* **WORK INSTRUCTION**: Copy the lines below verbatim, beginning with the line that includes "According to DFT-r2SCAN, tetragonal" and continuing to the end; leave out everything before it.

* **DATA RECORDS**:
Simulation summary

When the point defect V_Sc^{×} in ordered Sc0.5In0.25Al0.25N [R-3m] (supercell of 32 atoms) is calculated with GGA-PBEsol, the avg. 1NN radial relaxation around the defect (+ outward, − inward) is 0.117 Å and the maximum host-atom displacement Δr_max is 0.127 Å.
When B20 MnSi(001) (film thickness 8.9 Å) is calculated with r²SCAN (remark: doubtful), the E_vac − E_F is 4.4 eV.
We ran GGA-PBEsol on KInS2(11-20) [R-3m] (film thickness 5.9 Å) and found that its E_vac − E_VBM is 4.4 eV.
When ordered AlP0.75Sb0.25 [R3m] is calculated with r²SCAN, the N(E) within ~0.4 eV of E_F is 0.029 states/eV per atom.
We ran revPBE on ordered PtGe0.5Si0.5(100) [Pmma] (film thickness 5.0 Å) and found that its E_vac − E_F is 4.6 eV.
We ran LAK on the point defect P_Si (next to 1 Ge and 3 Si) in ordered Ge0.4Si0.6 [Cm] (1 out of 18) and found that its calculated widest gap in the density of states around E_F is 0.849 eV and its calculated E_LUMO − E_HOMO is 0.000 eV.
When ordered Ga0.5Al0.5N(11-20) [P3m1] (film thickness 7.9 Å) is calculated with GGA-PBE, the CBM depth below vacuum is 3.6 eV.
When Ta2WVP4 [P3m1] is calculated with MS2, the N(E) within ~0.4 eV of E_F is 0.304 states/eV per atom.
We ran SCAN on ordered Sc0.75In0.25N(010) [P21/m] (film thickness 6.5 Å) (remark: doubtful: it includes the strain energy of another functional's geometry) and found that its E_surf is 2.4 J m-2.
We ran GGA-PBEsol on La4ZrSi2O12 [R-3] and found that its reciprocal of the direction-averaged inverse hole effective mass is 1.484 m_e.
We ran PET-OMat-S (machine-learned potential) on the point defect Au_Pt in Cs2PtC2 [P-3m1] (1 out of 6) and found that its substitution energy is 0.8 eV.
When the point defect Pd_Pt (4-fold site) in LaPt2Si2 [P4/nmm] (doped with 12.5% palladium) is calculated with GGA-PBE, the unit-cell edge length a is 4.321 Å, the c is 9.895 Å, the ⟨d⟩ from the doped site to its 4 NNs is 2.539 Å and the relative change in mean atomic volume is 0.033 %.
When Sb2S3 [R-3m] is calculated with PBE+D3(BJ), the unit-cell edge length a is 3.877 Å, the c is 27.10 Å, the D_calc is 4.797 g/cc, the nearest-neighbor distance averaged over all atoms is 2.703 Å and the average layer-to-layer distance is 9.034 Å. As measured, Sb2S3 (Pnma) has a density of 4.64 g/cm³ (288 to 298 K).
When the point defect O_i^{×} in anti-ThCr2Si2-type La2BiO2 (supercell of 25 atoms) is calculated with GGA-PBEsol, the N(E) within ~0.4 eV of E_F is 0.138 states/eV per atom.
We ran GGA-PBEsol on rutile-type PdF2(001) [P42/mnm] (film thickness 6.9 Å) and found that its E_vac − E_F is 5.5 eV.
We ran GGA-PBE on ordered NiGe0.125Si0.875 [Pm] and found that its atomic volume is 12 Å³ per atom.
We ran GGA-PBE on PtNiSi [I-4m2] (remark: doubtful: it includes the strain energy of another functional's geometry) and found that its formation energy from the elements is -0.5 eV/atom.
When the point defect V_F^{×} in Ca3PbF8 [Pm-3m] (supercell of 24 atoms) is calculated with r²SCAN, the total magnetic moment per cell is 1 μB and the largest atomic spin magnetic moment is 0.408 μB.
When GeAs5Te9 [P1] (close pair) is calculated with rVV10, the shortest Ge···Ge pair distance d_min is 3.880 Å.
We ran GGA-PBE on Cs2SnBr2I4(110) [Imm2] (film thickness 13.7 Å) and found that its E_surf is 0.0 J m-2.
When a neutral Al vacancy in Zr2AlC MAX phase [P63/mmc] (32-atom cell) is calculated with GGA-PBEsol, the N(E) within ~0.4 eV of E_F is 0.469 states/eV per atom.
When ordered AlP0.5Sb0.5 [Cm] is calculated with GGA-PBE, the bulk elastic modulus is 61 GPa.
We ran PET-OMat-S (machine-learned potential) on the (100) surface of HfZrTi2N2 [Cmmm] (7.0 Å film) and found that its E_surf is 1.9 J m-2.
When the point defect Si_P (site 2 of 2) in In3P2As [P3m1] (1 out of 8) is calculated with r²SCAN+D4 (remark: doubtful), the total magnetic moment per cell is 0.220 μB and the largest atomic spin magnetic moment is 0.031 μB.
Calculated properties

* adsorbed SiBr(CH₃)₃ on Mo(110): rev-vdW-DF2 minimum adsorbate–surface Br–Mo distance 2.79 Å, longest C-Si bond length in the adsorbate 1.87 Å, d_Si–Br of the adsorbed species 2.40 Å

{"formula": "Cu (copper)", "sg": "Fm-3m", "case": "(111) slab, 12.4 Å film", "xc": "DFT (PBEsol)", "average DOS within approximately ±0.2 eV of the Fermi level [states/eV per atom]": 0.311}
{"formula": "MnSe (manganese(II) selenide)", "sg": "P63/mmc", "case": "(10-10) slab, 6.5 Å film", "xc": "DFT (PBEsol)", "remark": "not the ground state", "average DOS within approximately ±0.2 eV of the Fermi level [states/eV per atom]": 0.554, "spin polarization near the Fermi level [%]": 12.02, "maximum atom-resolved spin moment [μB]": 3.660}
{"formula": "L12 Fe3Ga", "sg": "Pm-3m", "case": "(111) surface, 4.2 Å film", "xc": "DFT (PBEsol)", "average DOS within approximately ±0.2 eV of the Fermi level [states/eV per atom]": 1.209, "spin polarization near the Fermi level [%]": -59.86, "maximum atom-resolved spin moment [μB]": 2.424}
{"formula": "Zr (zirconium)", "case": "(111)-oriented film, about 10 Å thick", "xc": "WC", "average DOS within approximately ±0.2 eV of the Fermi level [states/eV per atom]": 1.572}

- Pb2Ge2STe3 [R3m]: HLE17 calculated smallest valence-to-conduction band gap at the same k-point 1.359 eV
- CuCoS2 [P21/m]: PET-OMat-S (machine-learned potential) Debye temperature derived from elastic moduli 361.8 K
- Ag2Pd2Al3 [Imm2]: GGA-PBEsol mean density of states in a window of roughly ±0.4 eV centred on EF 0.313 states/eV per atom, maximum zone-centre phonon frequency ω_max of the modelled cell 315.6 1/cm
- TiSiO4 (titanium orthosilicate) [#65]: vdW-DF3-opt1 effective mass of electrons 0.84 m_e
- TiCu2 intermetallic [#227]: SOGGA11 lowest optical phonon frequency at Γ (imaginary shown as negative) 97.99 1/cm
- B2PAs [#115]: r²SCAN mean atomic volume 12.6 Å^3/atom
- CuS (copper monosulfide) [#216]: GGA-PBEsol mean density of states in a window of roughly ±0.4 eV centred on EF 0.739 states/eV per atom, maximum zone-centre phonon frequency ω_max of the modelled cell 315.3 1/cm
- NbCo2Zn intermetallic [#225], +2.4% biaxial strain in the (001) plane, other dimensions held: optB88-vdW net magnetization 0.25 μ_B/atom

{"formula": "ZrAg5", "sg": "P4/mmm, #123", "case": "(110)-oriented surface, 4.1 Å thick", "xc": "r2SCAN+SOC", "remark": "doubtful", "DOS near EF (about ±0.2 eV) [states/eV per atom]": 0.805}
DFT results

At the DFT-HSE06 level, InAl4As3Sb2 in Imm2 shows a calculated energy gap of 1.6 eV.

At the DFT-HSE06 level, the (100) surface of orthorhombic Ga5Ge in Cmmm, no. 65 (slab thickness = 11.7 Å) (remark: doubtful: it includes the strain energy of another functional's geometry) shows a surface energy σ of 0.4 J m⁻².

According to DFT-r2SCAN, cubic Sc2Ni6B in Fm-3m, no. 225 has an enthalpy of formation of -0.5 eV/atom.

At the DFT-r2SCAN level, a Si atom occupying a Ga lattice site (Si_Ga) (site 3 of 3) in triclinic ordered Ga0.375Al0.625P0.5As0.5 in P1, no. 1 (sublattice concentration 1/6) shows a calculated width of the largest electronic gap close to EF of 1.460 eV and a calculated energy of the lowest unoccupied state relative to the highest occupied state of 0.000 eV.

According to DFT (LDA), an As atom occupying a Si lattice site (As_Si) in cubic Ir2Si in Fm-3m, no. 225 (sublattice concentration 1/8) has a DOS within ~0.4 eV of EF of 0.749 states/eV per atom.

At the N12 level, the (010) surface of monoclinic CsBC2F8 in P2_1/m, no. 11 (slab thickness = 3.8 Å) (remark: doubtful: it includes the strain energy of another functional's geometry) shows a surface energy σ of 0.1 J m⁻².

At the mBEEF level, AlGa5PAs2Sb3 in Cm (remark: doubtful: it includes the strain energy of another functional's geometry) shows a ΔH_mix relative to Ga6PAs2Sb3 (Cm) and Al6PAs2Sb3 (Cm) of 10.55 meV/atom.

At the HLE16 level, a vanadium atom occupying a Mo lattice site in monoclinic HfMo2O8 in C2/c, no. 15 (sublattice concentration 1/8) (remark: doubtful) shows a calculated width of the largest electronic gap close to EF of 1.628 eV.

According to DFT-r2SCAN, tetragonal Sr2PtPd3Al4 in P-4m2, no. 115 has a volume per atom of 20 Å3/atom.

At the DFT-HSE06 level, the (010) surface of BaFeN3 in C2/m (8.9 Å film) shows a calculated energy gap of 0.0 eV.

According to DFT-HSE06, a neutral W interstitial in Ta2NbWC2 in P3m1 (24-atom cell, from the pure elements) (remark: doubtful: it includes the strain energy of another functional's geometry) has a ΔEf of 8.8 eV.

According to SCAN, a 2D sheet of rhombohedral HfSe2 in R-3m, no. 166 (1 monolayer) has an electron affinity χ of 4.9 eV.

* **RESPONSE AREA**:
According to DFT-r2SCAN, tetragonal Sr2PtPd3Al4 in P-4m2, no. 115 has a volume per atom of 20 Å3/atom.

At the DFT-HSE06 level, the (010) surface of BaFeN3 in C2/m (8.9 Å film) shows a calculated energy gap of 0.0 eV.

According to DFT-HSE06, a neutral W interstitial in Ta2NbWC2 in P3m1 (24-atom cell, from the pure elements) (remark: doubtful: it includes the strain energy of another functional's geometry) has a ΔEf of 8.8 eV.

According to SCAN, a 2D sheet of rhombohedral HfSe2 in R-3m, no. 166 (1 monolayer) has an electron affinity χ of 4.9 eV.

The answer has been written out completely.